__BRIEF__
Take the records underneath and set them down exactly.

__DATA__

Simulation summary

In0.25Ga0.75N (10-10) surface, otherwise clean, reaction Mg(C5H5)2(g) + NH2* → NH(MgC5H5)* + C5H6(g) (exchange with a surface group; the two bonds swap partners) at a surface Ga atom, a neighbouring N bears H, 1.39 nm² cell | transition-state theory on HSE06-D3(BJ)//r2SCAN+rVV10 (remark: not checked against measurements; a higher saddle may lie on the way; a lower path may exist; crowded by its periodic images; one random arrangement of the alloy; the products lie above the transition state; the saddle covers only a later part of the step) | log10 of the rate constant in s⁻¹ from the start of the path at 700 °C: 4.1 | log10 of the rate constant in s⁻¹ from the start of the path at 900 °C: 5.7 | log10 of the rate constant in s⁻¹ from the start of the path at 1100 °C: 6.8
Si(111) with a monolayer of H (one on each outermost Si atom), etch step (*Si)GeH2(OH) → *SiH + GeH(OH)(g) (GeH(OH) leaving), 1.15 nm² cell | transition-state theory on RPBE//r2SCAN+rVV10 (remark: r2SCAN+rVV10 missed its lab check on barriers) | log₁₀ k at 25 °C (barrier crossing, k in s⁻¹): -9.8 | log₁₀ k at 250 °C (barrier crossing, k in s⁻¹): 0.0 | log₁₀ k at 600 °C (barrier crossing, k in s⁻¹): 5.2
α-cristobalite SiO2(101) with 4.9 single silanols per nm², reaction O-H* + AlMe2(OiPr) → O-AlMe2* + iPrOH (first ligand exchange), 1.63 nm² cell | transition-state theory on RPBE//r2SCAN+rVV10 (remark: r2SCAN+rVV10 missed its lab check on barriers; the products lie above the transition state) | decadic logarithm of the unimolecular rate constant (s⁻¹) for reaction of the adsorbed complex at 100 °C: 10.7 | decadic logarithm of the unimolecular rate constant (s⁻¹) for reaction of the adsorbed complex at 200 °C: 11.1 | decadic logarithm of the unimolecular rate constant (s⁻¹) for reaction of the adsorbed complex at 300 °C: 11.3 | decadic logarithm of the unimolecular rate constant (s⁻¹) for reaction of the adsorbed complex at 400 °C: 11.5
otherwise H-terminated Si(001)-(2×1), reaction SiH3Cl(g) → SiH3* + Cl* (dissociative adsorption) at the two atoms of one dimer (bare Ge and bare Ge), 2.36 nm² cell | transition-state theory on r2SCAN+rVV10 (remark: this method missed its lab check on barriers) | log k (base 10, s⁻¹) referenced to the adsorbed state, T = 800 °C: 10.1 | log k (base 10, s⁻¹) referenced to the adsorbed state, T = 1000 °C: 10.4
clean silicon (001) 2×1 surface under an equibiaxial in-plane strain of −3.0%, reaction P (adatom) + Si (top layer) → P (top layer) + Si (adatom) (an adatom's exchange into the top layer), 2.22 nm² cell | transition-state theory on RPBE//r2SCAN+rVV10 (remark: not checked against measurements) | log10 k (k in s⁻¹) at 400 °C: 6.1 | log10 k (k in s⁻¹) at 600 °C: 7.7 | log10 k (k in s⁻¹) at 800 °C: 8.7 | log10 k (k in s⁻¹) at 1000 °C: 9.4
β-phase Si3N4(0001) with surface group densities of 6.0 nm⁻² (NH2) and 6.0 nm⁻² (NH), reaction N-H* + Hf(NEt2)4 → N-Hf(NEt2)3* + HNEt2 (first ligand exchange), 1.50 nm² cell | transition-state theory on rev-vdW-DF2//r2SCAN+rVV10 (remark: r2SCAN+rVV10 missed its lab check on barriers) | log k (base 10, s⁻¹) referenced to the adsorbed state, T = 100 °C: -3.1 | log k (base 10, s⁻¹) referenced to the adsorbed state, T = 200 °C: 0.2 | log k (base 10, s⁻¹) referenced to the adsorbed state, T = 300 °C: 2.4 | log k (base 10, s⁻¹) referenced to the adsorbed state, T = 400 °C: 3.9
otherwise clean GaN(10-10), reaction NH2* → NH* + H* (decomposition of an adsorbed fragment; the group's H moves to a surface N atom that is three or more bonds from its site, and its N atom bonds to a surface Ga atom that is two bonds from its site) at two bonded surface atoms (Ga-NH2 and N-H), 1.32 nm² cell | transition-state theory on r2SCAN+rVV10 (remark: this method missed its lab check on barriers) | log10[k(700 °C)/s⁻¹], starting from an intermediate: 5.6 | log10[k(900 °C)/s⁻¹], starting from an intermediate: 6.9 | log10[k(1100 °C)/s⁻¹], starting from an intermediate: 7.7
Ge(100)-(2×1), with one H on each dimer atom, reaction Ge-H* + AlMe2(OiPr) → Ge-AlMe(OiPr)* + CH4 (ligand exchange on a hydrogen-ended surface), 1.28 nm² cell | transition-state theory on r2SCAN+rVV10 (remark: not checked against measurements) | log k (base 10, s⁻¹) referenced to the adsorbed state, T = 100 °C: 0.4 | log k (base 10, s⁻¹) referenced to the adsorbed state, T = 200 °C: 3.1 | log k (base 10, s⁻¹) referenced to the adsorbed state, T = 300 °C: 4.8 | log k (base 10, s⁻¹) referenced to the adsorbed state, T = 400 °C: 6.0
clean W(110), reaction C5H5* + H* → CpH (ligand's removal by adsorbed hydrogen; following CpH → C5H5* + H*), 1.13 nm² cell | transition-state theory on rev-vdW-DF2//r2SCAN+rVV10 (remark: not checked against measurements; the products lie above the transition state) | log10 k (k in s⁻¹) at 100 °C: 1.4 | log10 k (k in s⁻¹) at 200 °C: 3.9 | log10 k (k in s⁻¹) at 300 °C: 5.6 | log10 k (k in s⁻¹) at 400 °C: 6.7
otherwise clean mixed-dimer InP(001)-(2×4) surface, reaction C2H5* + H* → C2H6(g) (recombinative desorption) at the two atoms of one dimer (In-C2H5 and P-H), 2.77 nm² cell | transition-state theory on ωB97M-V//r2SCAN+rVV10 (remark: r2SCAN+rVV10 missed its lab check on barriers; a higher saddle may lie on the way; the surface rearranged as it relaxed) | log10 k (k in s⁻¹) at 400 °C: -0.1 | log10 k (k in s⁻¹) at 550 °C: 2.2 | log10 k (k in s⁻¹) at 700 °C: 3.8
clean (-111)-oriented slab of monoclinic ZrO2, ligand transfer O* + Hacnac → O-H* + acnac* (acnac = 4-iminopent-2-en-2-olate), which hands acnac to a top Zr atom (originally bonded to 6 O), 1.33 nm² cell | transition-state theory on ωB97M-V//r2SCAN+rVV10 (remark: not checked against measurements; the barrier may be largely the molecule's release from another site) | common logarithm of the elementary-step rate constant in s⁻¹ at 150 °C, referenced to the adsorbed state: 8.4 | common logarithm of the elementary-step rate constant in s⁻¹ at 250 °C, referenced to the adsorbed state: 9.2 | common logarithm of the elementary-step rate constant in s⁻¹ at 350 °C, referenced to the adsorbed state: 9.8
Si(001)-(2×1):H at an in-plane strain of +3.0%, reaction C (second layer) + Si (top layer) → C (top layer) + Si (second layer) (direct exchange between the top two layers; the two bonded atoms swap places directly, with no adatom or vacancy to help), 2.51 nm² cell | transition-state theory on r2SCAN+rVV10 (remark: not checked against measurements; a spin crossing wasn't calculated; a structure isn't fully relaxed; its electronic state is in doubt) | log10 k (k in s⁻¹) at 400 °C: -5.6 | log10 k (k in s⁻¹) at 600 °C: -1.2 | log10 k (k in s⁻¹) at 800 °C: 1.5 | log10 k (k in s⁻¹) at 1000 °C: 3.4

__SOLUTION TO THIS TASK__
Simulation summary

In0.25Ga0.75N (10-10) surface, otherwise clean, reaction Mg(C5H5)2(g) + NH2* → NH(MgC5H5)* + C5H6(g) (exchange with a surface group; the two bonds swap partners) at a surface Ga atom, a neighbouring N bears H, 1.39 nm² cell | transition-state theory on HSE06-D3(BJ)//r2SCAN+rVV10 (remark: not checked against measurements; a higher saddle may lie on the way; a lower path may exist; crowded by its periodic images; one random arrangement of the alloy; the products lie above the transition state; the saddle covers only a later part of the step) | log10 of the rate constant in s⁻¹ from the start of the path at 700 °C: 4.1 | log10 of the rate constant in s⁻¹ from the start of the path at 900 °C: 5.7 | log10 of the rate constant in s⁻¹ from the start of the path at 1100 °C: 6.8
Si(111) with a monolayer of H (one on each outermost Si atom), etch step (*Si)GeH2(OH) → *SiH + GeH(OH)(g) (GeH(OH) leaving), 1.15 nm² cell | transition-state theory on RPBE//r2SCAN+rVV10 (remark: r2SCAN+rVV10 missed its lab check on barriers) | log₁₀ k at 25 °C (barrier crossing, k in s⁻¹): -9.8 | log₁₀ k at 250 °C (barrier crossing, k in s⁻¹): 0.0 | log₁₀ k at 600 °C (barrier crossing, k in s⁻¹): 5.2
α-cristobalite SiO2(101) with 4.9 single silanols per nm², reaction O-H* + AlMe2(OiPr) → O-AlMe2* + iPrOH (first ligand exchange), 1.63 nm² cell | transition-state theory on RPBE//r2SCAN+rVV10 (remark: r2SCAN+rVV10 missed its lab check on barriers; the products lie above the transition state) | decadic logarithm of the unimolecular rate constant (s⁻¹) for reaction of the adsorbed complex at 100 °C: 10.7 | decadic logarithm of the unimolecular rate constant (s⁻¹) for reaction of the adsorbed complex at 200 °C: 11.1 | decadic logarithm of the unimolecular rate constant (s⁻¹) for reaction of the adsorbed complex at 300 °C: 11.3 | decadic logarithm of the unimolecular rate constant (s⁻¹) for reaction of the adsorbed complex at 400 °C: 11.5
otherwise H-terminated Si(001)-(2×1), reaction SiH3Cl(g) → SiH3* + Cl* (dissociative adsorption) at the two atoms of one dimer (bare Ge and bare Ge), 2.36 nm² cell | transition-state theory on r2SCAN+rVV10 (remark: this method missed its lab check on barriers) | log k (base 10, s⁻¹) referenced to the adsorbed state, T = 800 °C: 10.1 | log k (base 10, s⁻¹) referenced to the adsorbed state, T = 1000 °C: 10.4
clean silicon (001) 2×1 surface under an equibiaxial in-plane strain of −3.0%, reaction P (adatom) + Si (top layer) → P (top layer) + Si (adatom) (an adatom's exchange into the top layer), 2.22 nm² cell | transition-state theory on RPBE//r2SCAN+rVV10 (remark: not checked against measurements) | log10 k (k in s⁻¹) at 400 °C: 6.1 | log10 k (k in s⁻¹) at 600 °C: 7.7 | log10 k (k in s⁻¹) at 800 °C: 8.7 | log10 k (k in s⁻¹) at 1000 °C: 9.4
β-phase Si3N4(0001) with surface group densities of 6.0 nm⁻² (NH2) and 6.0 nm⁻² (NH), reaction N-H* + Hf(NEt2)4 → N-Hf(NEt2)3* + HNEt2 (first ligand exchange), 1.50 nm² cell | transition-state theory on rev-vdW-DF2//r2SCAN+rVV10 (remark: r2SCAN+rVV10 missed its lab check on barriers) | log k (base 10, s⁻¹) referenced to the adsorbed state, T = 100 °C: -3.1 | log k (base 10, s⁻¹) referenced to the adsorbed state, T = 200 °C: 0.2 | log k (base 10, s⁻¹) referenced to the adsorbed state, T = 300 °C: 2.4 | log k (base 10, s⁻¹) referenced to the adsorbed state, T = 400 °C: 3.9
otherwise clean GaN(10-10), reaction NH2* → NH* + H* (decomposition of an adsorbed fragment; the group's H moves to a surface N atom that is three or more bonds from its site, and its N atom bonds to a surface Ga atom that is two bonds from its site) at two bonded surface atoms (Ga-NH2 and N-H), 1.32 nm² cell | transition-state theory on r2SCAN+rVV10 (remark: this method missed its lab check on barriers) | log10[k(700 °C)/s⁻¹], starting from an intermediate: 5.6 | log10[k(900 °C)/s⁻¹], starting from an intermediate: 6.9 | log10[k(1100 °C)/s⁻¹], starting from an intermediate: 7.7
Ge(100)-(2×1), with one H on each dimer atom, reaction Ge-H* + AlMe2(OiPr) → Ge-AlMe(OiPr)* + CH4 (ligand exchange on a hydrogen-ended surface), 1.28 nm² cell | transition-state theory on r2SCAN+rVV10 (remark: not checked against measurements) | log k (base 10, s⁻¹) referenced to the adsorbed state, T = 100 °C: 0.4 | log k (base 10, s⁻¹) referenced to the adsorbed state, T = 200 °C: 3.1 | log k (base 10, s⁻¹) referenced to the adsorbed state, T = 300 °C: 4.8 | log k (base 10, s⁻¹) referenced to the adsorbed state, T = 400 °C: 6.0
clean W(110), reaction C5H5* + H* → CpH (ligand's removal by adsorbed hydrogen; following CpH → C5H5* + H*), 1.13 nm² cell | transition-state theory on rev-vdW-DF2//r2SCAN+rVV10 (remark: not checked against measurements; the products lie above the transition state) | log10 k (k in s⁻¹) at 100 °C: 1.4 | log10 k (k in s⁻¹) at 200 °C: 3.9 | log10 k (k in s⁻¹) at 300 °C: 5.6 | log10 k (k in s⁻¹) at 400 °C: 6.7
otherwise clean mixed-dimer InP(001)-(2×4) surface, reaction C2H5* + H* → C2H6(g) (recombinative desorption) at the two atoms of one dimer (In-C2H5 and P-H), 2.77 nm² cell | transition-state theory on ωB97M-V//r2SCAN+rVV10 (remark: r2SCAN+rVV10 missed its lab check on barriers; a higher saddle may lie on the way; the surface rearranged as it relaxed) | log10 k (k in s⁻¹) at 400 °C: -0.1 | log10 k (k in s⁻¹) at 550 °C: 2.2 | log10 k (k in s⁻¹) at 700 °C: 3.8
clean (-111)-oriented slab of monoclinic ZrO2, ligand transfer O* + Hacnac → O-H* + acnac* (acnac = 4-iminopent-2-en-2-olate), which hands acnac to a top Zr atom (originally bonded to 6 O), 1.33 nm² cell | transition-state theory on ωB97M-V//r2SCAN+rVV10 (remark: not checked against measurements; the barrier may be largely the molecule's release from another site) | common logarithm of the elementary-step rate constant in s⁻¹ at 150 °C, referenced to the adsorbed state: 8.4 | common logarithm of the elementary-step rate constant in s⁻¹ at 250 °C, referenced to the adsorbed state: 9.2 | common logarithm of the elementary-step rate constant in s⁻¹ at 350 °C, referenced to the adsorbed state: 9.8
Si(001)-(2×1):H at an in-plane strain of +3.0%, reaction C (second layer) + Si (top layer) → C (top layer) + Si (second layer) (direct exchange between the top two layers; the two bonded atoms swap places directly, with no adatom or vacancy to help), 2.51 nm² cell | transition-state theory on r2SCAN+rVV10 (remark: not checked against measurements; a spin crossing wasn't calculated; a structure isn't fully relaxed; its electronic state is in doubt) | log10 k (k in s⁻¹) at 400 °C: -5.6 | log10 k (k in s⁻¹) at 600 °C: -1.2 | log10 k (k in s⁻¹) at 800 °C: 1.5 | log10 k (k in s⁻¹) at 1000 °C: 3.4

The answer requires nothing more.